[Prompt] Print the data exactly, leaving nothing out.
:: Dataset extract
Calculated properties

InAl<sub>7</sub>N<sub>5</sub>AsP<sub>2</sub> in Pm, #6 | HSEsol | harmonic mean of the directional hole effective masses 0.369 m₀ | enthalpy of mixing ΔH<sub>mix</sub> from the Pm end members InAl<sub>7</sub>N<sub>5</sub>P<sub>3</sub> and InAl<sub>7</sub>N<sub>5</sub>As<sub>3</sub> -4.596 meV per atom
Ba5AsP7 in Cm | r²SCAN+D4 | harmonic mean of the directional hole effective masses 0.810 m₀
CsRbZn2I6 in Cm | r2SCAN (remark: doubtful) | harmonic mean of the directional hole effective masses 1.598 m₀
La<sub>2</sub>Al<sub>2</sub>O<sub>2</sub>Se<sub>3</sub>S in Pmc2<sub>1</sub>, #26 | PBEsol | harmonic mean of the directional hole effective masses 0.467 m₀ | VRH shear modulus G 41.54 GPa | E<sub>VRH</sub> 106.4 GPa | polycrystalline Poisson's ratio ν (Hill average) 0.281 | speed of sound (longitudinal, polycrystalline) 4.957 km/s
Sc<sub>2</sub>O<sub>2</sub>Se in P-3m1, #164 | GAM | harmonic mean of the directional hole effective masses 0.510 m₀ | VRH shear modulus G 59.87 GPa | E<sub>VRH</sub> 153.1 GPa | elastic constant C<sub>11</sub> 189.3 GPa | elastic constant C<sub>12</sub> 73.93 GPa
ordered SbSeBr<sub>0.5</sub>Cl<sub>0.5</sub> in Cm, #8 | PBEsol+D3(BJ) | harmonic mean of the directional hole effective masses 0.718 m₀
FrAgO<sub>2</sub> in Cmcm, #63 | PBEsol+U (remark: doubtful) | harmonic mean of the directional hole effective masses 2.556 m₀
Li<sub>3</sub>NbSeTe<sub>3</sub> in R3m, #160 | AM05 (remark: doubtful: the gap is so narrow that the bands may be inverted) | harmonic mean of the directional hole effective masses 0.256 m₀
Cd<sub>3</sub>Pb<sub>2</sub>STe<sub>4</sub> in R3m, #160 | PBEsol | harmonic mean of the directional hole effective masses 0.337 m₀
::::
[Response to this task]
Calculated properties

InAl<sub>7</sub>N<sub>5</sub>AsP<sub>2</sub> in Pm, #6 | HSEsol | harmonic mean of the directional hole effective masses 0.369 m₀ | enthalpy of mixing ΔH<sub>mix</sub> from the Pm end members InAl<sub>7</sub>N<sub>5</sub>P<sub>3</sub> and InAl<sub>7</sub>N<sub>5</sub>As<sub>3</sub> -4.596 meV per atom
Ba5AsP7 in Cm | r²SCAN+D4 | harmonic mean of the directional hole effective masses 0.810 m₀
CsRbZn2I6 in Cm | r2SCAN (remark: doubtful) | harmonic mean of the directional hole effective masses 1.598 m₀
La<sub>2</sub>Al<sub>2</sub>O<sub>2</sub>Se<sub>3</sub>S in Pmc2<sub>1</sub>, #26 | PBEsol | harmonic mean of the directional hole effective masses 0.467 m₀ | VRH shear modulus G 41.54 GPa | E<sub>VRH</sub> 106.4 GPa | polycrystalline Poisson's ratio ν (Hill average) 0.281 | speed of sound (longitudinal, polycrystalline) 4.957 km/s
Sc<sub>2</sub>O<sub>2</sub>Se in P-3m1, #164 | GAM | harmonic mean of the directional hole effective masses 0.510 m₀ | VRH shear modulus G 59.87 GPa | E<sub>VRH</sub> 153.1 GPa | elastic constant C<sub>11</sub> 189.3 GPa | elastic constant C<sub>12</sub> 73.93 GPa
ordered SbSeBr<sub>0.5</sub>Cl<sub>0.5</sub> in Cm, #8 | PBEsol+D3(BJ) | harmonic mean of the directional hole effective masses 0.718 m₀
FrAgO<sub>2</sub> in Cmcm, #63 | PBEsol+U (remark: doubtful) | harmonic mean of the directional hole effective masses 2.556 m₀
Li<sub>3</sub>NbSeTe<sub>3</sub> in R3m, #160 | AM05 (remark: doubtful: the gap is so narrow that the bands may be inverted) | harmonic mean of the directional hole effective masses 0.256 m₀
Cd<sub>3</sub>Pb<sub>2</sub>STe<sub>4</sub> in R3m, #160 | PBEsol | harmonic mean of the directional hole effective masses 0.337 m₀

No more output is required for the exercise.